Task directions:
Every line containing the word "such" is to be copied from the data below.

Collected data:
_____
| Formula | Space group | Case | Functional | Remark | Result |
|---|---|---|---|---|---|
| a-InGaZnO (In:Ga:Zn = 10:1:1) | - | O atom (bonded to 4 In at 2.12 to 2.26 Å), no defects, quench #4 | r2SCAN with semicore states | such values missed their lab check; a learned potential made the glass | quadrupole coupling C_Q of ¹⁷O 1.42 MHz |
| corundum (Al2O3) | - | C-for-O substitution, charge-state-specific ground-state geometry | HSE06 | not checked against measurements | change in formation energy at a hydrostatic volume change of -1.5% (charge -2, Fermi level at the valence band top) 293 meV; change in formation energy at a hydrostatic volume change of +1.5% (charge -2, Fermi level at the valence band top) -295 meV; change in formation energy at -2% biaxial strain in the (001) plane (charge -2, Fermi level at the valence band top) 450 meV; change in formation energy at +2% biaxial strain in the (001) plane (charge -2, Fermi level at the valence band top) -898 meV; change in formation energy at -1% strain under uniaxial stress along [100] in the most favourable orientation (charge -2, Fermi level at the valence band top) 45 meV; change in formation energy at +1% strain under uniaxial stress along [100] in the most favourable orientation (charge -2, Fermi level at the valence band top) -194 meV |
| bond-breaking step that turns adsorbed AlH2 into adsorbed AlH plus hydrogen adatom on Al/Ir-terminated IrAl(110) | - | - | r2SCAN+rVV10//rev-vdW-DF2 | the same calculation in rev-vdW-DF2 missed its lab check; a bond is so stretched that an adsorbate may be little more than its pieces | activation barrier from the adsorbed reactant 0.18 eV |
| 4H-SiC | P63mc | In-for-C substitution, polytype 4H, h site of the C sublattice, defect charge -1 | PBEsol (partly with r2SCAN force constants) + T-matrix | not checked against measurements; the defect's scattering is probably a little low; a weak resonance can come from the cell's size; from a small supercell, whose images affect the defect strongly | resonant phonon-scattering frequency 3.4 THz |
| SiCl4 adsorbed on Si-terminated C49-TiSi2(021) (axes a < c < b) | - | - | rev-vdW-DF2 | - | Cl-Si bond length within the adsorbate 2.04 Å |
| amorphous Ga-Zn-O with Ga:Zn = 2:1 | - | O atom (bonded to 1 Ga and 2 Zn at 1.82 to 1.93 Å), no defects, quench #1 | r2SCAN with semicore states | such values missed their lab check; a learned potential made the glass | quadrupole coupling C_Q of ¹⁷O 4.82 MHz |
| pristine Mo(110) | - | C atom (bonded to 3 H and C) of intact adsorbed BuNH2, areal coverage of 0.89 per square nanometer | RPBE ΔSCF on r2SCAN+rVV10 geometries | its lab check passed, but had no case like this; the hole is probably overscreened in this small cell | core-level C 1s binding energy (from the Fermi level, calibrated to one measured line) 284.97 eV |
| Si–N bond rupture upon HCl attack on the silicon nitride model compound Si(NH2)3-N(SiH3)2 in aqueous media | - | 3 more waters included explicitly, 1 mol dm⁻³ etchant with its components already associated, proceeds directly with no adduct | LC-ωPBE-D3(BJ)/SMD//B3LYP-D4 | this method missed its lab check; the change with temperature is unreliable; probably overstates the barrier, as another protonated group would leave first; ωB97M-V's Si-N barriers are far below those from measured etch rates | log10 of the Eyring rate per bond in s⁻¹ (80 °C, 1 mol/L of preassociated etchant) -11.8 |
_____
Reply:
| a-InGaZnO (In:Ga:Zn = 10:1:1) | - | O atom (bonded to 4 In at 2.12 to 2.26 Å), no defects, quench #4 | r2SCAN with semicore states | such values missed their lab check; a learned potential made the glass | quadrupole coupling C_Q of ¹⁷O 1.42 MHz |
| amorphous Ga-Zn-O with Ga:Zn = 2:1 | - | O atom (bonded to 1 Ga and 2 Zn at 1.82 to 1.93 Å), no defects, quench #1 | r2SCAN with semicore states | such values missed their lab check; a learned potential made the glass | quadrupole coupling C_Q of ¹⁷O 4.82 MHz |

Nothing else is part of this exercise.